_TASK_: Go through the data line by line from the top, retyping each exactly, and end with the line that contains "We ran ML-r²SCAN on Be2MgO5Sn".

INFORMATION GIVEN section start

Output of a DFT surrogate for real and hypothetical materials (not simulated directly)

We ran ML-r²SCAN on AlFeLa3O7 [P6_3] and found that its valence-band hole effective mass within the ab plane is 25.5 mₑ.
We ran ML-r²SCAN on HfO6TeZn [P-31c] and found that its valence-band hole effective mass within the ab plane is 7.2 mₑ.
We ran ML-r²SCAN on Be2MgO5Sn [I-4m2] and found that its valence-band hole effective mass within the ab plane is 2.23 mₑ.
We ran ML-r²SCAN on ClH2N3Sr6 [P-3m1] and found that its valence-band hole effective mass within the ab plane is 12.8 mₑ.
When O27Pr2S3Te6V6 [P-3m1] is calculated with ML-r²SCAN, the valence-band hole effective mass within the ab plane is 8.6 mₑ.
We ran ML-r2SCAN+rVV10 on Ag2BaSe4Si [I-42m] and found that its valence-band hole effective mass within the ab plane is 0.34 mₑ.
We ran ML-r²SCAN on BeH2 (beryllium dihydride) [P4_2/mnm] and found that its valence-band hole effective mass within the ab plane is 1.02 mₑ.
We ran ML-r²SCAN on Ca5(AsO4)3F [P63/m] and found that its valence-band hole effective mass within the ab plane is 15.1 mₑ.
When FeCrWO6 [P42nm] is calculated with ML-r2SCAN+U, the valence-band hole effective mass within the ab plane is 4.9 mₑ.
We ran ML-r2SCAN+rVV10 on Na2BaPbI6 [R3] and found that its valence-band hole effective mass within the ab plane is 4.0 mₑ.
When CsPuTeO6 [P312] is calculated with ML-r²SCAN, the valence-band hole effective mass within the ab plane is 8.8 mₑ.
We ran ML-r2SCAN+rVV10 on K3AtCl2 [P-3m1] and found that its valence-band hole effective mass within the ab plane is 1.33 mₑ.
When F2MgO6Se2 [P-3] is calculated with ML-r2SCAN+rVV10, the valence-band hole effective mass within the ab plane is 7.6 mₑ.
When Pb3(AsO4)2 (trilead diarsenate) [R-3m] is calculated with ML-r²SCAN, the valence-band hole effective mass within the ab plane is 2.16 mₑ.
We ran ML-r2SCAN+U on Ge2NiO6Zn [P4_2/m] and found that its valence-band hole effective mass within the ab plane is 7.2 mₑ.
We ran ML-r2SCAN+rVV10 on AsCoK [P3_1] and found that its valence-band hole effective mass within the ab plane is 3.8 mₑ.
We ran ML-r2SCAN+rVV10 on NaSe4Tl2V [I-42m] and found that its valence-band hole effective mass within the ab plane is 0.77 mₑ.
We ran ML-r²SCAN on CuOsF6 [R-3] and found that its valence-band hole effective mass within the ab plane is 5.3 mₑ.
When EuPdF6 [R-3] is calculated with ML-r²SCAN, the valence-band hole effective mass within the ab plane is 7.9 mₑ.
We ran ML-r2SCAN+rVV10 on Rb5Cl4Br [I4/mmm] and found that its valence-band hole effective mass within the ab plane is 2.62 mₑ.
When LiNaNb2Te4 [P-3m1] is calculated with ML-r²SCAN, the valence-band hole effective mass within the ab plane is 0.83 mₑ.
When CuDy3GeO7 [P6_3] is calculated with ML-r²SCAN, the valence-band hole effective mass within the ab plane is 3.8 mₑ.
When ScH2I [R-3m] is calculated with ML-r2SCAN+rVV10, the valence-band hole effective mass within the ab plane is 0.142 mₑ.
When Cs3ZnH5 [I4/mcm] is calculated with ML-r²SCAN, the valence-band hole effective mass within the ab plane is 0.85 mₑ.
We ran ML-r2SCAN+rVV10 on K3AuSe2 [R-3c] and found that its valence-band hole effective mass within the ab plane is 8.7 mₑ.
When Mg2Ge4Pt2Se7F14 [R-3] is calculated with ML-r²SCAN, the valence-band hole effective mass within the ab plane is 4.4 mₑ.
When KLiO3Zn2 [P4_2/mnm] is calculated with ML-r²SCAN, the valence-band hole effective mass within the ab plane is 3.2 mₑ.
We ran ML-r²SCAN on Ca2ZnN2 [I4/mmm] and found that its valence-band hole effective mass within the ab plane is 0.68 mₑ.
We ran ML-r2SCAN+rVV10 on BeCa2Sb2 [P-3m1] and found that its valence-band hole effective mass within the ab plane is 0.49 mₑ.
We ran ML-r2SCAN+U on NaCr2HfO8 [I-4m2] and found that its valence-band hole effective mass within the ab plane is 6.6 mₑ.
We ran ML-r2SCAN+rVV10 on I6Na2Zr [R-3] and found that its valence-band hole effective mass within the ab plane is 1.94 mₑ.
When C2H5N5 [P3_1] is calculated with ML-r2SCAN+rVV10, the valence-band hole effective mass within the ab plane is 15.1 mₑ.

INFORMATION GIVEN section end

_ANSWER SPACE_:
Output of a DFT surrogate for real and hypothetical materials (not simulated directly)

We ran ML-r²SCAN on AlFeLa3O7 [P6_3] and found that its valence-band hole effective mass within the ab plane is 25.5 mₑ.
We ran ML-r²SCAN on HfO6TeZn [P-31c] and found that its valence-band hole effective mass within the ab plane is 7.2 mₑ.
We ran ML-r²SCAN on Be2MgO5Sn [I-4m2] and found that its valence-band hole effective mass within the ab plane is 2.23 mₑ.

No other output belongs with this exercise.